- Requirement: Count the lines below containing "going"; state the number only.

*** Opening of Available records ***

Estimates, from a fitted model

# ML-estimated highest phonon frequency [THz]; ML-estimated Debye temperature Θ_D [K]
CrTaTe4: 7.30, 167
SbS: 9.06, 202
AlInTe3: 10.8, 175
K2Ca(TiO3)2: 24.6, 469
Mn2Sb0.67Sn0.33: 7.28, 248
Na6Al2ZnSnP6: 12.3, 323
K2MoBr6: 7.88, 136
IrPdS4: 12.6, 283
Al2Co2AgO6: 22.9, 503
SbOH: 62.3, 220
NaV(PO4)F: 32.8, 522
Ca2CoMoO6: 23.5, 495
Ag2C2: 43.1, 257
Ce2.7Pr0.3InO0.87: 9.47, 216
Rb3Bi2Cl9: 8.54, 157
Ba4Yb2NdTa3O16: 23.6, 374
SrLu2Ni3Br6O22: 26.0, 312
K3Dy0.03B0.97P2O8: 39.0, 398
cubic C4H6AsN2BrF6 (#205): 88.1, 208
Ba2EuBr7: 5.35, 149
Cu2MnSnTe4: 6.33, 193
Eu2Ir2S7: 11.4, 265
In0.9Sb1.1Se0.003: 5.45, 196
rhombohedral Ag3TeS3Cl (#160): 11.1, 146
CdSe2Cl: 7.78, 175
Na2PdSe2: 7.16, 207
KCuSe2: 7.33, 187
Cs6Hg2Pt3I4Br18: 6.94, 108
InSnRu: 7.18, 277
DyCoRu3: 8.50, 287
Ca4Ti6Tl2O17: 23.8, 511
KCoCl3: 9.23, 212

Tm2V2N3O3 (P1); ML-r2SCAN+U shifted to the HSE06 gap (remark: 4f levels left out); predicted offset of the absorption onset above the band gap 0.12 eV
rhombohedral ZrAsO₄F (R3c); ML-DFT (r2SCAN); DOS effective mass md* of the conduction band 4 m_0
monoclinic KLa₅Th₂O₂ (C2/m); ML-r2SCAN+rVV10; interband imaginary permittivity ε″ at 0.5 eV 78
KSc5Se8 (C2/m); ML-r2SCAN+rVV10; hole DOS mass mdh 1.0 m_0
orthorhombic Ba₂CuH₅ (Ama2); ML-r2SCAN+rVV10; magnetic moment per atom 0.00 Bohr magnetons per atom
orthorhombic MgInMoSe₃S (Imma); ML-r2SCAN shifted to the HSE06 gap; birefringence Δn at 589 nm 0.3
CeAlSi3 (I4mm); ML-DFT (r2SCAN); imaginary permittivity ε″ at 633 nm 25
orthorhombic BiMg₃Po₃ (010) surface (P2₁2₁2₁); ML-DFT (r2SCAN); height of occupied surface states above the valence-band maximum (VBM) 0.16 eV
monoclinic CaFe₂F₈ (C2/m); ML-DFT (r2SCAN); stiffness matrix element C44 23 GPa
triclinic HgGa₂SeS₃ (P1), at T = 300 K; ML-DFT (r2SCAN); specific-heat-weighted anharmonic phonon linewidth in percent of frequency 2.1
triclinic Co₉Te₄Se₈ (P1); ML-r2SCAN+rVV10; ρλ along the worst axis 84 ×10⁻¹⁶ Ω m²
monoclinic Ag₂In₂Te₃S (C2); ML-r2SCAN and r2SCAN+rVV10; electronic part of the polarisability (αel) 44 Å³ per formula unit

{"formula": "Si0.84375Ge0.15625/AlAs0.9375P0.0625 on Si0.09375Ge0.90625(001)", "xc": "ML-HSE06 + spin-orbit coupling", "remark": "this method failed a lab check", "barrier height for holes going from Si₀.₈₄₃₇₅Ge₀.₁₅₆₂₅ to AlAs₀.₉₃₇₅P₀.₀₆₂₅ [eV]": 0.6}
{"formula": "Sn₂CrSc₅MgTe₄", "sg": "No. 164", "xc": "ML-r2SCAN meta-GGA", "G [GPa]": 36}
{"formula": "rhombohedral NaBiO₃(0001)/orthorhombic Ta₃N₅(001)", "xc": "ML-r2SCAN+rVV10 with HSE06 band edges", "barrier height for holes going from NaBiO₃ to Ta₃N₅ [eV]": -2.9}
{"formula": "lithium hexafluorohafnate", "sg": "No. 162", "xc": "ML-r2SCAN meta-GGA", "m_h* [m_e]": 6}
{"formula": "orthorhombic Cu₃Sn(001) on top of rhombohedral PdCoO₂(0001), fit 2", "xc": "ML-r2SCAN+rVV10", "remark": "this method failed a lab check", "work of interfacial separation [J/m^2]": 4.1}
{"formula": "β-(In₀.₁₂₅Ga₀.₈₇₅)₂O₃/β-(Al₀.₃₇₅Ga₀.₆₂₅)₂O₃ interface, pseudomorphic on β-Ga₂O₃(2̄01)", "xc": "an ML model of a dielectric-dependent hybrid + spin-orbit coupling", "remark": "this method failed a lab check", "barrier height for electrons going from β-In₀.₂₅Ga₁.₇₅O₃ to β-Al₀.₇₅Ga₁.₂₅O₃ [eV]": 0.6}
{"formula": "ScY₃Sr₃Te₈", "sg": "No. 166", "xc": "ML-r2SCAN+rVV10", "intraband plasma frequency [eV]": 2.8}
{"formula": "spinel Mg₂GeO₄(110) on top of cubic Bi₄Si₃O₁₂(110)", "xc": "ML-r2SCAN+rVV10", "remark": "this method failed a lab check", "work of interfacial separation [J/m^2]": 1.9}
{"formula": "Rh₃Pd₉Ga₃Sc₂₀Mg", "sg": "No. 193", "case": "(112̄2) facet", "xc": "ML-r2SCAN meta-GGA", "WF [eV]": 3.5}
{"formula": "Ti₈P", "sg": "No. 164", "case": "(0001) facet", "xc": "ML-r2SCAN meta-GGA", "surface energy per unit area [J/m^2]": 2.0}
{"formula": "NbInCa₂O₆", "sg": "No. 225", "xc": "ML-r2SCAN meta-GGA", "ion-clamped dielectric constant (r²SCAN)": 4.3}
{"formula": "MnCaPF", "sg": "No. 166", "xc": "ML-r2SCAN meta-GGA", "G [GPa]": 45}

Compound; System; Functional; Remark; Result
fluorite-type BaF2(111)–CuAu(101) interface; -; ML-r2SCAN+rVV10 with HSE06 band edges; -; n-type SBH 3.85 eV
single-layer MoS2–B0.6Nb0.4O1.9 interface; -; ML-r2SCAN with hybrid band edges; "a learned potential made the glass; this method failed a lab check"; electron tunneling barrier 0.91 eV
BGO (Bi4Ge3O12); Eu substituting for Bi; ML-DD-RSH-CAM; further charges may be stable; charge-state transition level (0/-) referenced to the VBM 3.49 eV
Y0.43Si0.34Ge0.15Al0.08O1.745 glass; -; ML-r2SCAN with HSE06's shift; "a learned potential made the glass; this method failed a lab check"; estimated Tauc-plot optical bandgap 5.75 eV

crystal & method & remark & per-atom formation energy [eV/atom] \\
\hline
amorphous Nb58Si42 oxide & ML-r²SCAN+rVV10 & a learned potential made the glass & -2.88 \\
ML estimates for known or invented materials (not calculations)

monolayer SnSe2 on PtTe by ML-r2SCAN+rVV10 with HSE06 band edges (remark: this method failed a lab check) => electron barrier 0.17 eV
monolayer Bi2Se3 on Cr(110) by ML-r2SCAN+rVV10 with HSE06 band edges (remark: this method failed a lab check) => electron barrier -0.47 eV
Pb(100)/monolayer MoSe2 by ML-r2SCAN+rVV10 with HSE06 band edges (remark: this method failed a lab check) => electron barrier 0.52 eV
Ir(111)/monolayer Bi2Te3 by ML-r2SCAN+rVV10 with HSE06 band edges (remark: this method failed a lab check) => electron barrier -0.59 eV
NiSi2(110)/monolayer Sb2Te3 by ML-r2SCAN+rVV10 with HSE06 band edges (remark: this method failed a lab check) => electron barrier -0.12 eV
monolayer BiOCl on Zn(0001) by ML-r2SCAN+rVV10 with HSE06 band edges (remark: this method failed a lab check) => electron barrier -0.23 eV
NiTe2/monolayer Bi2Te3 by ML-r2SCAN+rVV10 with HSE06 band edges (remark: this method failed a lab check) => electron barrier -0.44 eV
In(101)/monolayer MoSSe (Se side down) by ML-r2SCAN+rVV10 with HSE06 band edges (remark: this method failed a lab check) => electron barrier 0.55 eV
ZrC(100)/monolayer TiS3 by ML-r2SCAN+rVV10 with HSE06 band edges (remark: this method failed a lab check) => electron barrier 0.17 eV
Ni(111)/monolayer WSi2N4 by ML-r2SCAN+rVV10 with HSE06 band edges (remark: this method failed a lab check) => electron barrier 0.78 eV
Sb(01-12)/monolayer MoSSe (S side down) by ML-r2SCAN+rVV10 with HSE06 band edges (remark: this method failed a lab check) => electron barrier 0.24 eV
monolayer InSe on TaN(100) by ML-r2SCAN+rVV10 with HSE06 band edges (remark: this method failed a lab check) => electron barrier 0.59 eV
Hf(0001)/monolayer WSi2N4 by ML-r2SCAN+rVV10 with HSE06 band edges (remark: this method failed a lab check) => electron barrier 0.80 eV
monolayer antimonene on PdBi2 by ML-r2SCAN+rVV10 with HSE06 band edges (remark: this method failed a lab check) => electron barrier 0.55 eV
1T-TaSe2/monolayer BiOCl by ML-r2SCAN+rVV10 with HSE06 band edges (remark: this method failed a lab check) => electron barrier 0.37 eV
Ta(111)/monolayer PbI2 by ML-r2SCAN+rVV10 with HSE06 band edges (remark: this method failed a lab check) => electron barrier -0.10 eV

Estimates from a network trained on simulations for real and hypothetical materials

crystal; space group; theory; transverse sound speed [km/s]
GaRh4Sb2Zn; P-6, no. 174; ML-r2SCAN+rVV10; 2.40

*** Close of Available records ***

- Response to the exercise: 3